● **EXERCISE DESCRIPTION**: Reproduce, exactly, the lines of the material below from the line containing "the gas-phase dissociation Hf(NCO)" through the line containing "the gas-phase dissociation Cu(PH3)", with both end lines included and nothing else.

___ PROVIDED RECORDS ___

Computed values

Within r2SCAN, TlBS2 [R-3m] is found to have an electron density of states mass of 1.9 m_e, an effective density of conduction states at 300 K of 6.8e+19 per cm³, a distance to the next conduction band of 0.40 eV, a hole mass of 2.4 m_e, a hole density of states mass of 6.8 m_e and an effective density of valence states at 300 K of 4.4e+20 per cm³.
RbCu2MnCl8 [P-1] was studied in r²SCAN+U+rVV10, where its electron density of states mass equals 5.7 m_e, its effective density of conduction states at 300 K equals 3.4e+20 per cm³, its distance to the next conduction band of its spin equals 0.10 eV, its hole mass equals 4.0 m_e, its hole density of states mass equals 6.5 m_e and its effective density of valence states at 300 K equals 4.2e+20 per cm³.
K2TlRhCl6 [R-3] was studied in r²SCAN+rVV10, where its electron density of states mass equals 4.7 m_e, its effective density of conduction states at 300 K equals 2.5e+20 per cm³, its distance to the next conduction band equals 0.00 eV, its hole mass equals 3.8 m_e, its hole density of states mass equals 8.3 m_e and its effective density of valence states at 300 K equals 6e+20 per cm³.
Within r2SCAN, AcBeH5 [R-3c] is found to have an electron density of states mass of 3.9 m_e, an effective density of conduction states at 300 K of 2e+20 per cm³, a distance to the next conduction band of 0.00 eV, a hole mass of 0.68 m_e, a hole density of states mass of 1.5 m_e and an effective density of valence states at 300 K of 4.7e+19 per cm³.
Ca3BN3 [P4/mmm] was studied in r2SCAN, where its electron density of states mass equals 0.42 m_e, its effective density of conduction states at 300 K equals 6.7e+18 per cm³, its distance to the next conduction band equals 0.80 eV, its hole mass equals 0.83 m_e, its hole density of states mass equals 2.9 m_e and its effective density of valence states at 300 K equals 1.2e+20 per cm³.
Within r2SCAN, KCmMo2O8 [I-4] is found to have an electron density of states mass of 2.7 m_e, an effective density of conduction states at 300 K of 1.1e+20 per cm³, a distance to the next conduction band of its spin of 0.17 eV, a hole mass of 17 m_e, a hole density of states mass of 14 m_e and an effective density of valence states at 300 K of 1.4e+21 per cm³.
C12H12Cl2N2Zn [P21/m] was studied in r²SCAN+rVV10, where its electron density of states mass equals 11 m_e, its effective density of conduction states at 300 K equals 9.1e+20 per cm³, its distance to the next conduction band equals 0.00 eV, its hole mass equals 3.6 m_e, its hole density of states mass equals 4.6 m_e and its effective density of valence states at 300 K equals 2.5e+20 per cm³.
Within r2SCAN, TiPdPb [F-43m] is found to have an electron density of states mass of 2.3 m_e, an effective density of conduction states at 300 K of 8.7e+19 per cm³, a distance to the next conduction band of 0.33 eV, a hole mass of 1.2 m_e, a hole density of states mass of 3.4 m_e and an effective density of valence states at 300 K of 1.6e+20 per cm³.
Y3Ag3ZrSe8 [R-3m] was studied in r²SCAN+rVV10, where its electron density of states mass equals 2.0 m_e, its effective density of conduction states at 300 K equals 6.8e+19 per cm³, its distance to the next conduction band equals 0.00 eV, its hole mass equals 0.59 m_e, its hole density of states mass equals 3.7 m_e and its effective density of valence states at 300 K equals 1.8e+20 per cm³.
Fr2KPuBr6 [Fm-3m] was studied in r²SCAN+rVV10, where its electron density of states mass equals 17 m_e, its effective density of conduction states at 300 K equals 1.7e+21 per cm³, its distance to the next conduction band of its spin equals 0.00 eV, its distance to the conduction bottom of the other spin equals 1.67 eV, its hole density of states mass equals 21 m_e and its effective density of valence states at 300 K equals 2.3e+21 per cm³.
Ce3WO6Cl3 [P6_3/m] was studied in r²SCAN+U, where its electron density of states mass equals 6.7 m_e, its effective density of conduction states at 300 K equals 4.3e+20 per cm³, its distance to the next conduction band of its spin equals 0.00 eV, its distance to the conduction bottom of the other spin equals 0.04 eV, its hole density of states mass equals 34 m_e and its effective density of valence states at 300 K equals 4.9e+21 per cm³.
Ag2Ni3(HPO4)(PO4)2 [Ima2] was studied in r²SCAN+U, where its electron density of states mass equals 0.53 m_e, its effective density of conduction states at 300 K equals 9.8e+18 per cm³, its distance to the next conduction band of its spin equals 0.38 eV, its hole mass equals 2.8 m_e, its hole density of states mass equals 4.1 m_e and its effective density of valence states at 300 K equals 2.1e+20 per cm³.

___
___ PROVIDED RECORDS ___

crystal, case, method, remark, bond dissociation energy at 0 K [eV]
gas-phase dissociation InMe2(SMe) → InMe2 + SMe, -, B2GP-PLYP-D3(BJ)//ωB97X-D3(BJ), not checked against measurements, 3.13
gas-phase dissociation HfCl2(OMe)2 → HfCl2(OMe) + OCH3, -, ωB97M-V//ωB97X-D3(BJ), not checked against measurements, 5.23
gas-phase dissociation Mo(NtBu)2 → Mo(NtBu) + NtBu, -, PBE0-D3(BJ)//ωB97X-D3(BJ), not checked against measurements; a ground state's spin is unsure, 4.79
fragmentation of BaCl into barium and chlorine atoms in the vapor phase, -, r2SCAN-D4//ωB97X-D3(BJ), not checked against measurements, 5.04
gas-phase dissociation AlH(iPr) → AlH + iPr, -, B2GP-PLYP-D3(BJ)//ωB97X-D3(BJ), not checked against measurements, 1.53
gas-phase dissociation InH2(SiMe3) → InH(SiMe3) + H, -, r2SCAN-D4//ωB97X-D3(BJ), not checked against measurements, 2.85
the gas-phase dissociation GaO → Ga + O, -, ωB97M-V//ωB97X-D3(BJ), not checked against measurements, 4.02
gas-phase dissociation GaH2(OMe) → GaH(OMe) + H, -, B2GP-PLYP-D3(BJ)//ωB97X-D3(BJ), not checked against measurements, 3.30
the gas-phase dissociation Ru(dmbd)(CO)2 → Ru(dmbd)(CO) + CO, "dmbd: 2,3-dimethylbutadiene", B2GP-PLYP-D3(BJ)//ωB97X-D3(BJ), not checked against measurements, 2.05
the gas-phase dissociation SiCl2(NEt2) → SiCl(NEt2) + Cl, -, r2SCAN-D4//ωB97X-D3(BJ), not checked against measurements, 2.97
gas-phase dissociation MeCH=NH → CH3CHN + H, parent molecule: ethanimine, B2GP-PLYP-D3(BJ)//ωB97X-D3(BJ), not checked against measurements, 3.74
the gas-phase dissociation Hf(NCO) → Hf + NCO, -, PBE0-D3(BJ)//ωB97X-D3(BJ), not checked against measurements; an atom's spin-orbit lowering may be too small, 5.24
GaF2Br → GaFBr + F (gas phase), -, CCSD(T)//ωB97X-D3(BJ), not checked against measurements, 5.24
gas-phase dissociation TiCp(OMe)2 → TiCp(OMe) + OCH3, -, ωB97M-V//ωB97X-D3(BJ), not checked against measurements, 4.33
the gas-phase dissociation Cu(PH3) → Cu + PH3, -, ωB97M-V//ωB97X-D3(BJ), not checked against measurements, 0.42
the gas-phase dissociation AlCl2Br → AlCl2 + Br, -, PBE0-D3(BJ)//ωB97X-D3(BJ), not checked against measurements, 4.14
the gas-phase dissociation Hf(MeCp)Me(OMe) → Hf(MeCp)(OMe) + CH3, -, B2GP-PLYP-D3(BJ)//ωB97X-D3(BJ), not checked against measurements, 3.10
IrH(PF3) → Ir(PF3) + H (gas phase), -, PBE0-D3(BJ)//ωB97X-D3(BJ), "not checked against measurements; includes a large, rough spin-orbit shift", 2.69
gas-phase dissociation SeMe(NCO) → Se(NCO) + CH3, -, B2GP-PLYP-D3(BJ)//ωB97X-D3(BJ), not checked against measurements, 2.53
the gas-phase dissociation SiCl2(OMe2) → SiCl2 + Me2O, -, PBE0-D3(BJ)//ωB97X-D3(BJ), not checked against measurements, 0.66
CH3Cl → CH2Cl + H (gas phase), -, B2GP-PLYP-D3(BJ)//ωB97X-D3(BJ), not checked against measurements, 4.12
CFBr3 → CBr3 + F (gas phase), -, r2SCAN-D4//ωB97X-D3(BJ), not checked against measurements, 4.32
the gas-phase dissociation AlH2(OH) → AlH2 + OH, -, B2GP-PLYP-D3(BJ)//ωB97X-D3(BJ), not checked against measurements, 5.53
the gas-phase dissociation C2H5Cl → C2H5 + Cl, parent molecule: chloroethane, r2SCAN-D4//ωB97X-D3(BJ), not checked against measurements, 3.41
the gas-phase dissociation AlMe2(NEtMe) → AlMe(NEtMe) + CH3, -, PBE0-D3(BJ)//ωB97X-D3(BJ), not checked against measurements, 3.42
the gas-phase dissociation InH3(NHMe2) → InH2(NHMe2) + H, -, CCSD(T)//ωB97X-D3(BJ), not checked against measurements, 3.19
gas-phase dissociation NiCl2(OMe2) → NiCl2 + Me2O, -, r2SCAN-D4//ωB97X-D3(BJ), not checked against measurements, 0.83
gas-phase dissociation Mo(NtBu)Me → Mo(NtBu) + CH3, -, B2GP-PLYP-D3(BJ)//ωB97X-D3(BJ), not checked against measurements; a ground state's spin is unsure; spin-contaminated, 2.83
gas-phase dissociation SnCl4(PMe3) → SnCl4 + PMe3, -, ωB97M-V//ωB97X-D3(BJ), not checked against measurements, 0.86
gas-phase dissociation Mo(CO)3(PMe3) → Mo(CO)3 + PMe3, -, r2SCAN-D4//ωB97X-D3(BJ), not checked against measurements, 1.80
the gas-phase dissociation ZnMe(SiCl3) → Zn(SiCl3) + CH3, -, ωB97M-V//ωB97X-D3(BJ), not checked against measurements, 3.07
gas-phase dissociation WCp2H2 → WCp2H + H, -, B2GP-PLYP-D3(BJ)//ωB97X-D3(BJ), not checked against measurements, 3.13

___

● **RESPONSE AREA**:
the gas-phase dissociation Hf(NCO) → Hf + NCO, -, PBE0-D3(BJ)//ωB97X-D3(BJ), not checked against measurements; an atom's spin-orbit lowering may be too small, 5.24
GaF2Br → GaFBr + F (gas phase), -, CCSD(T)//ωB97X-D3(BJ), not checked against measurements, 5.24
gas-phase dissociation TiCp(OMe)2 → TiCp(OMe) + OCH3, -, ωB97M-V//ωB97X-D3(BJ), not checked against measurements, 4.33
the gas-phase dissociation Cu(PH3) → Cu + PH3, -, ωB97M-V//ωB97X-D3(BJ), not checked against measurements, 0.42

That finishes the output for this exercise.